> _The problem_
Using the data below, copy each line that includes the word "calculated".

*** Entries supplied Section Begins ***

Computed values

| Formula | Symmetry | System | Method | Remark | Result |
|---|---|---|---|---|---|
| Hf3Zr2C4N | Cm | -1% equibiaxial strain in (100) | PET-OMat-S (machine-learned potential) | - | energy relative to the unstrained structure 3.931 meV/atom; average of the two in-plane principal stresses (tension taken as positive) -5.155 GPa |
| YbMg2Sb2 | P-3m1 | +0.75% biaxial strain in the (0001) plane | PET-OMat-S (machine-learned potential) | doubtful: it relaxed to a cell whose proportions differ from the given one's by over 8% | energy relative to the unstrained structure 0.884 meV/atom; average of the two in-plane principal stresses (tension taken as positive) 0.700 GPa |
| YInN2 | P4/mmm | +2% biaxial (001) strain at constant perpendicular cell length | PET-OMat-S (machine-learned potential) | - | energy relative to the unstrained structure 11.19 meV/atom; average of the two in-plane principal stresses (tension taken as positive) 6.002 GPa |
| Ti2TaAlC2 | P6_3/mmc | -3.6% equibiaxial strain in (0001) | PET-OMat-S (machine-learned potential) | - | energy relative to the unstrained structure 45.09 meV/atom; average of the two in-plane principal stresses (tension taken as positive) -16.38 GPa |
| V6PtPd | P4/mmm | -0.5% equibiaxial strain in (001) | MACE-MPA-0 (machine-learned potential) | - | energy relative to the unstrained structure 0.314 meV/atom; average of the two in-plane principal stresses (tension taken as positive) -0.723 GPa |
| CuPt-ordered GaP0.5As0.5 | - | +3% uniaxial deformation along [0001], cell otherwise fixed | GFN1-xTB (tight binding) | - | energy relative to the unstrained structure 7.484 meV/atom; uniaxial stress (tension positive) 3.344 GPa |
| In6AlAs7 | Cm | +1.6% uniaxial deformation along [100], cell otherwise fixed | DFT (PBEsol) | - | energy relative to the unstrained structure 1.849 meV/atom; uniaxial stress (tension positive) 1.344 GPa |
| GeSi2N4 | P21/m | +2.4% uniaxial strain along [001], other dimensions held | PET-OMAD-S (machine-learned potential) | - | energy relative to the unstrained structure 7.213 meV/atom; uniaxial stress (tension positive) 8.612 GPa |
| Au3Pd2Cu2Al2 | P3m1 | uniaxial [0001] strain of -0.75% | SevenNet-0 (machine-learned potential) | - | energy relative to the unstrained structure 0.246 meV/atom; uniaxial stress (tension positive) -0.681 GPa |
| BN | P-6m2 | +2% biaxial strain in the (0001) plane | GFN1-xTB (tight binding) | - | energy relative to the unstrained structure 23.42 meV/atom; average of the two in-plane principal stresses (tension taken as positive) 19.39 GPa |
| hexagonal cadmium sulphide | - | +2% biaxial (10-10) strain at constant perpendicular cell length | Stillinger-Weber (force field) | - | energy relative to the unstrained structure 9.071 meV/atom; average of the two in-plane principal stresses (tension taken as positive) 2.824 GPa |
| W4SeS7 | R3m | +1% biaxial strain in the (0001) plane | DFT (LDA) | - | energy relative to the unstrained structure 3.139 meV/atom; average of the two in-plane principal stresses (tension taken as positive) 2.917 GPa |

Simulation summary

At the HSE06@PBE level, RbPb2PBr2 in P-6m2 (+1% biaxial strain in the (0001) plane) shows a calculated band gap of 0.51 eV.

At the PET-OMAD-S (machine-learned potential) level, Nb<sub>2</sub>Zr<sub>3</sub>N<sub>5</sub> in R-3m, #166 shows a volume of 11.2 Å³/atom.

At the PBE level, WSiC<sub>2</sub> in P6<sub>3</sub>mc, #186 ((0001) biaxial strain, ε = -1.5%) shows a density of states within about 0.2 eV of the Fermi level of 0.481 states/eV per atom, an energy relative to the unstrained cell of 7.802 meV/atom and a mean in-plane stress, positive in tension of -7.216 GPa.

According to MS2, ordered In<sub>0.5</sub>Al<sub>0.5</sub>N in I-42d, #122 has a calculated band gap of 1.53 eV. When In0.5Al0.5N (alloy, wurtzite, P63mc) is measured, the optical gap is 2.56 eV (film, sputtered on sapphire, degenerate n-type 10^20-10^21 cm-3, Burstein-Moss shifted).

*** Entries supplied Section Ends ***

> _Answer section_
At the HSE06@PBE level, RbPb2PBr2 in P-6m2 (+1% biaxial strain in the (0001) plane) shows a calculated band gap of 0.51 eV.
According to MS2, ordered In<sub>0.5</sub>Al<sub>0.5</sub>N in I-42d, #122 has a calculated band gap of 1.53 eV. When In0.5Al0.5N (alloy, wurtzite, P63mc) is measured, the optical gap is 2.56 eV (film, sputtered on sapphire, degenerate n-type 10^20-10^21 cm-3, Burstein-Moss shifted).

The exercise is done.